# [Goal of the exercise]
Each record below should be printed exactly as it was written.

Data for processing START

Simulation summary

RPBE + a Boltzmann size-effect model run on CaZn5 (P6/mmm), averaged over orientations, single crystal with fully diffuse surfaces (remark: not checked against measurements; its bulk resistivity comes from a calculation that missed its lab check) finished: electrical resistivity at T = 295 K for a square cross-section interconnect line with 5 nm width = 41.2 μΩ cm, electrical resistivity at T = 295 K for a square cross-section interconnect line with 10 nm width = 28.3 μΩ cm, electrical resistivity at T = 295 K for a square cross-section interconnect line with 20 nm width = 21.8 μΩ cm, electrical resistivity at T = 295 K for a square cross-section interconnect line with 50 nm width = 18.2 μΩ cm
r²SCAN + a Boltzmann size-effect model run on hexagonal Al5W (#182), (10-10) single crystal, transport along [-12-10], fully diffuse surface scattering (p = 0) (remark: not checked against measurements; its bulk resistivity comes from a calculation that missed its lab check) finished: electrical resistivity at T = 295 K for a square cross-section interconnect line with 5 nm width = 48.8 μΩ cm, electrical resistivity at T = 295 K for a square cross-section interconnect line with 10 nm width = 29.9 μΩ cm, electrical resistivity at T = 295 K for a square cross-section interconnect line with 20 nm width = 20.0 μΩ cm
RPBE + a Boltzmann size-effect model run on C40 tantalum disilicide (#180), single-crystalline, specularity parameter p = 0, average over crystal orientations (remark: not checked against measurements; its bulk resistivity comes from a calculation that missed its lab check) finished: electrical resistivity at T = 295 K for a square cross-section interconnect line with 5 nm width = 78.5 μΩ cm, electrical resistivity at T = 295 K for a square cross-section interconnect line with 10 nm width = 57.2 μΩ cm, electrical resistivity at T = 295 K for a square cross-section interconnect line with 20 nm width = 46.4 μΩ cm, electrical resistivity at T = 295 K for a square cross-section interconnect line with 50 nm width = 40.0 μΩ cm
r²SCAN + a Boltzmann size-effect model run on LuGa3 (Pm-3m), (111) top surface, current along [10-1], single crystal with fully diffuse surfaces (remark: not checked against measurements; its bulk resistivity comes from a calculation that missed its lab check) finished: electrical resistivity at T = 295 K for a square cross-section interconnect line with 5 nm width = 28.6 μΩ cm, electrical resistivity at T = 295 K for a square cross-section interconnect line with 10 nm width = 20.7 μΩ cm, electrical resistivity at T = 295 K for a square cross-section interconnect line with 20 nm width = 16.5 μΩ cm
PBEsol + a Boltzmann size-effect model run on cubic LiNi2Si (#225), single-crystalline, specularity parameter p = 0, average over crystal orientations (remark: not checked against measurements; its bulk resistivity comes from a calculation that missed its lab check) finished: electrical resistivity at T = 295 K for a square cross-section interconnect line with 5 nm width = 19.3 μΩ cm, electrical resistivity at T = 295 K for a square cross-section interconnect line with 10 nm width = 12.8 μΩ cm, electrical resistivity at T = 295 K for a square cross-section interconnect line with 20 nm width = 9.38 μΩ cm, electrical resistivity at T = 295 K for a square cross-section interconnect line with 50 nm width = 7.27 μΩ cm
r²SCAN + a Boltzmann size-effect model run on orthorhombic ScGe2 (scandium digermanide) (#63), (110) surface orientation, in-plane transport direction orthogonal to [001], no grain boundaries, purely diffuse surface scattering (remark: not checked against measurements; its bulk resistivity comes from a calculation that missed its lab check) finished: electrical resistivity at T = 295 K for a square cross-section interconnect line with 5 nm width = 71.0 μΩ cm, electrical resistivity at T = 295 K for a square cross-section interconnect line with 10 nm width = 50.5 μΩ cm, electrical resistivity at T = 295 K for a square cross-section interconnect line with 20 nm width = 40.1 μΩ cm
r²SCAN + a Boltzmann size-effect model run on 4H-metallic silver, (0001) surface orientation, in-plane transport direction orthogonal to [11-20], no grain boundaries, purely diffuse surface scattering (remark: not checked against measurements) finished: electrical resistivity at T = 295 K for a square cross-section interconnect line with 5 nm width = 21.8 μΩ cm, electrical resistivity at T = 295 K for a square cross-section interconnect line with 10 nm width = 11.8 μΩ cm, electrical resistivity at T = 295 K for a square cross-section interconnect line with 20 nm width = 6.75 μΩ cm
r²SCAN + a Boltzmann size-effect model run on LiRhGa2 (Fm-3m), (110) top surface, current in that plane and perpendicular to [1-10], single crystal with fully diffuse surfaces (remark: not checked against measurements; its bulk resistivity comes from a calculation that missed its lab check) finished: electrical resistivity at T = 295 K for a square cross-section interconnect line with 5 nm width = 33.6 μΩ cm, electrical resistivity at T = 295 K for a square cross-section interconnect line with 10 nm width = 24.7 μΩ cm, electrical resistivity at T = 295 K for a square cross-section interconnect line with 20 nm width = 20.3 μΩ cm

Data for processing END

# [Exercise response]
Simulation summary

RPBE + a Boltzmann size-effect model run on CaZn5 (P6/mmm), averaged over orientations, single crystal with fully diffuse surfaces (remark: not checked against measurements; its bulk resistivity comes from a calculation that missed its lab check) finished: electrical resistivity at T = 295 K for a square cross-section interconnect line with 5 nm width = 41.2 μΩ cm, electrical resistivity at T = 295 K for a square cross-section interconnect line with 10 nm width = 28.3 μΩ cm, electrical resistivity at T = 295 K for a square cross-section interconnect line with 20 nm width = 21.8 μΩ cm, electrical resistivity at T = 295 K for a square cross-section interconnect line with 50 nm width = 18.2 μΩ cm
r²SCAN + a Boltzmann size-effect model run on hexagonal Al5W (#182), (10-10) single crystal, transport along [-12-10], fully diffuse surface scattering (p = 0) (remark: not checked against measurements; its bulk resistivity comes from a calculation that missed its lab check) finished: electrical resistivity at T = 295 K for a square cross-section interconnect line with 5 nm width = 48.8 μΩ cm, electrical resistivity at T = 295 K for a square cross-section interconnect line with 10 nm width = 29.9 μΩ cm, electrical resistivity at T = 295 K for a square cross-section interconnect line with 20 nm width = 20.0 μΩ cm
RPBE + a Boltzmann size-effect model run on C40 tantalum disilicide (#180), single-crystalline, specularity parameter p = 0, average over crystal orientations (remark: not checked against measurements; its bulk resistivity comes from a calculation that missed its lab check) finished: electrical resistivity at T = 295 K for a square cross-section interconnect line with 5 nm width = 78.5 μΩ cm, electrical resistivity at T = 295 K for a square cross-section interconnect line with 10 nm width = 57.2 μΩ cm, electrical resistivity at T = 295 K for a square cross-section interconnect line with 20 nm width = 46.4 μΩ cm, electrical resistivity at T = 295 K for a square cross-section interconnect line with 50 nm width = 40.0 μΩ cm
r²SCAN + a Boltzmann size-effect model run on LuGa3 (Pm-3m), (111) top surface, current along [10-1], single crystal with fully diffuse surfaces (remark: not checked against measurements; its bulk resistivity comes from a calculation that missed its lab check) finished: electrical resistivity at T = 295 K for a square cross-section interconnect line with 5 nm width = 28.6 μΩ cm, electrical resistivity at T = 295 K for a square cross-section interconnect line with 10 nm width = 20.7 μΩ cm, electrical resistivity at T = 295 K for a square cross-section interconnect line with 20 nm width = 16.5 μΩ cm
PBEsol + a Boltzmann size-effect model run on cubic LiNi2Si (#225), single-crystalline, specularity parameter p = 0, average over crystal orientations (remark: not checked against measurements; its bulk resistivity comes from a calculation that missed its lab check) finished: electrical resistivity at T = 295 K for a square cross-section interconnect line with 5 nm width = 19.3 μΩ cm, electrical resistivity at T = 295 K for a square cross-section interconnect line with 10 nm width = 12.8 μΩ cm, electrical resistivity at T = 295 K for a square cross-section interconnect line with 20 nm width = 9.38 μΩ cm, electrical resistivity at T = 295 K for a square cross-section interconnect line with 50 nm width = 7.27 μΩ cm
r²SCAN + a Boltzmann size-effect model run on orthorhombic ScGe2 (scandium digermanide) (#63), (110) surface orientation, in-plane transport direction orthogonal to [001], no grain boundaries, purely diffuse surface scattering (remark: not checked against measurements; its bulk resistivity comes from a calculation that missed its lab check) finished: electrical resistivity at T = 295 K for a square cross-section interconnect line with 5 nm width = 71.0 μΩ cm, electrical resistivity at T = 295 K for a square cross-section interconnect line with 10 nm width = 50.5 μΩ cm, electrical resistivity at T = 295 K for a square cross-section interconnect line with 20 nm width = 40.1 μΩ cm
r²SCAN + a Boltzmann size-effect model run on 4H-metallic silver, (0001) surface orientation, in-plane transport direction orthogonal to [11-20], no grain boundaries, purely diffuse surface scattering (remark: not checked against measurements) finished: electrical resistivity at T = 295 K for a square cross-section interconnect line with 5 nm width = 21.8 μΩ cm, electrical resistivity at T = 295 K for a square cross-section interconnect line with 10 nm width = 11.8 μΩ cm, electrical resistivity at T = 295 K for a square cross-section interconnect line with 20 nm width = 6.75 μΩ cm
r²SCAN + a Boltzmann size-effect model run on LiRhGa2 (Fm-3m), (110) top surface, current in that plane and perpendicular to [1-10], single crystal with fully diffuse surfaces (remark: not checked against measurements; its bulk resistivity comes from a calculation that missed its lab check) finished: electrical resistivity at T = 295 K for a square cross-section interconnect line with 5 nm width = 33.6 μΩ cm, electrical resistivity at T = 295 K for a square cross-section interconnect line with 10 nm width = 24.7 μΩ cm, electrical resistivity at T = 295 K for a square cross-section interconnect line with 20 nm width = 20.3 μΩ cm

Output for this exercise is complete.